> [WHAT THE TASK ASKS]
Whenever a line of the records below contains the word "site", copy that line.

> [MATERIAL PROVIDED]

DFT results

- CdCN₂ (space group R3̄m): DFT-PBEsol (remark: doubtful) hole effective mass (harmonic mean over directions) 0.819 m_0
- Ni₂PdCuSn₄ (space group P3̄m1): SevenNet-l3i5 (machine-learned potential) K0 97 GPa
- Li2Al2SeS3 (space group P1): PET-OMAD-S (machine-learned potential) average volume per atom 20.3 Å³/atom
- Cr4PtPd2Ni3 (space group P4mm): DFT-PBEsol (remark: not the ground state) Debye temperature derived from elastic moduli 466.5 K
- PdHgF₆ (space group R3̄): DFT-r2SCAN (remark: doubtful) hole effective mass (harmonic mean over directions) 3.055 m_0
- HfNi2Ru4Zn (space group Amm2), -1.5% biaxial strain in the (001) plane: PET-OMAD-S (machine-learned potential) average volume per atom 13.3 Å³/atom
- CsGaSe₃ (space group Cc): DFT-HSE06 lattice parameter a 8.471 Å, b lattice parameter 13.18 Å, unit-cell parameter c 6.962 Å, crystallographic density Dx 4.129 g/cc, mean nearest-neighbor separation 2.647 Å, lattice parameter β (conventional cell) 114.5 degrees
- Ti5ZnSi2 (space group I4/mmm): DFT-PBEsol DOS near EF (about ±0.2 eV) 0.987 states/eV per atom
- CrPtF6 (space group P-1), spins alternating (100) planes: HISS largest single-site spin moment (m_max) 2.561 Bohr magnetons
- UPtGa (space group P6̄2m): SevenNet-l3i5 (machine-learned potential) enthalpy of formation -0.64 eV/atom
- CaS₂C₂O₆F₆ (space group R3̄): r2SCAN+D3(BJ) calculated band gap Eg 7.36 eV
- CH4N2Se (space group Pmc21): HSE06+D3 crystallographic density Dx 2.126 g/cc, mean nearest-neighbor separation 1.160 Å, lattice parameter a 8.741 Å, b lattice parameter 5.699 Å, unit-cell parameter c 7.718 Å, avg. 1NN shell distance (Se site) 1.867 Å
- Y4SnBiS2 (space group P2/m): vdW-DF3-opt2 DOS near EF (about ±0.2 eV) 0.452 states/eV per atom
- M'-LuTaO₄, +2% biaxial strain in the (100) plane, other dimensions held: HSE06+BSE (remark: doubtful) ground-state direct-exciton binding energy 1.112 eV, E_opt (first bright exciton) 4.964 eV, RI at 589 nm (incl. excitons) 2.187
- IrSnTe₄ (space group C2): HISS calculated band gap Eg 0.00 eV
- Ta₃O₈ (space group Pmma), -1.5% uniaxial strain along [010]: DFT-HSE06 DOS near EF (about ±0.4 eV) 0.290 states/eV per atom, E_strained − E_unstrained 5.087 meV/atom, axial stress under uniaxial loading (tensile positive) -8.096 GPa
- HfZrV6Ge4 (space group Amm2): DFT-HSE06 (remark: doubtful: the average over energy may be far from the value at the Fermi level itself, and can even change the other way) DOS near EF (about ±0.4 eV) 0.298 states/eV per atom
- MnIn₁₂ (space group Im3̄): DFT-PBEsol total magnetic moment per atom 0.26 μB/atom
- Ga₃AlP₃As (space group Pmm2): PET-MAD-S 1.6 (machine-learned potential) modulus of rigidity (Hill average) 46.54 GPa, isotropic Young's modulus in the Voigt–Reuss–Hill (VRH) scheme 115.6 GPa, Poisson's ratio (Voigt–Reuss–Hill average) 0.242, theoretical Vickers hardness (Hv, empirical model) 7.028 GPa, isotropic aggregate VP 5.835 km s⁻¹, polycrystalline transverse sound velocity 3.406 km s⁻¹
- TaNb (space group Pmm2): PET-OMat-S (machine-learned potential) modulus of rigidity (Hill average) 19.20 GPa, isotropic Young's modulus in the Voigt–Reuss–Hill (VRH) scheme 55.58 GPa, Poisson's ratio (Voigt–Reuss–Hill average) 0.447, isotropic aggregate VP 4.028 km s⁻¹, polycrystalline transverse sound velocity 1.243 km s⁻¹, Debye temperature derived from elastic moduli 160.0 K [experiment: Nb0.5Ta0.5 (alloy, Im-3m): Debye temperature = 261 K]
- AsH3 (space group Ama2): DFT (LDA) (remark: doubtful: it relaxed to a cell whose proportions differ from the given one's by over 8%) calculated direct gap Eg,dir 2.616 eV
- Ga₇P₆Sb (space group R3m): DFT-r2SCAN crystallographic density Dx 4.420 g/cc, mean nearest-neighbor separation 2.373 Å, lattice parameter a 3.920 Å, unit-cell parameter c 67.40 Å, avg. NN distance at the Ga site (4 neighbors) 2.404 Å
- Al₅P₂As₂Sb (space group R3m): DFT-PBEsol enthalpy of formation -0.38 eV/atom
- LaPdCuGa (space group R3m): DFT-PBEsol average volume per atom 19.6 Å³/atom
- Pu (space group P6₃/m): OFR2 (remark: doubtful) calculated band gap Eg 0.00 eV [experiment: Pu (phase not stated): band gap = 0 eV (metallic, no gap)]
- Mg3CdHf4Co6 (space group Pm): HISS DOS near EF (about ±0.4 eV) 0.548 states/eV per atom
- C₂₂H₁₈O₂ (space group P1̄): DFT (LDA) calculated direct gap Eg,dir 1.912 eV
- Pb3GeSe4 (space group I4/mmm), on the lattice of Pb3SnSe4: DFT-r2SCAN strong optical absorption onset E_onset at 10 μm⁻¹ 1.419 eV, optical reflectance for 589 nm light 54.75 %, refractive index at 589 nm 5.732, extinction coefficient k at 589 nm 2.312, refractive index at 193 nm 0.772, extinction coefficient k at 193 nm 1.331
- Sn₃S₅Te (space group P31m): rev-vdW-DF2 average electron effective mass 0.35 m_0
- BeP₂ (space group P2₁/c), -0.5% biaxial strain in the (010) plane: DFT-r2SCAN calculated direct gap Eg,dir 1.251 eV
- MgLa₃Mn (space group Pm3̄m): WC average volume per atom 29.0 Å³/atom
- CsCd4N2As (space group P4/mmm), on the lattice of CsZn4N2As: DFT-r2SCAN optical reflectance for 589 nm light 33.91 %, refractive index at 589 nm 3.742, extinction coefficient k at 589 nm 0.401, refractive index at 193 nm 1.450, extinction coefficient k at 193 nm 1.619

> [EXERCISE RESPONSE]
- CrPtF6 (space group P-1), spins alternating (100) planes: HISS largest single-site spin moment (m_max) 2.561 Bohr magnetons
- CH4N2Se (space group Pmc21): HSE06+D3 crystallographic density Dx 2.126 g/cc, mean nearest-neighbor separation 1.160 Å, lattice parameter a 8.741 Å, b lattice parameter 5.699 Å, unit-cell parameter c 7.718 Å, avg. 1NN shell distance (Se site) 1.867 Å
- Ga₇P₆Sb (space group R3m): DFT-r2SCAN crystallographic density Dx 4.420 g/cc, mean nearest-neighbor separation 2.373 Å, lattice parameter a 3.920 Å, unit-cell parameter c 67.40 Å, avg. NN distance at the Ga site (4 neighbors) 2.404 Å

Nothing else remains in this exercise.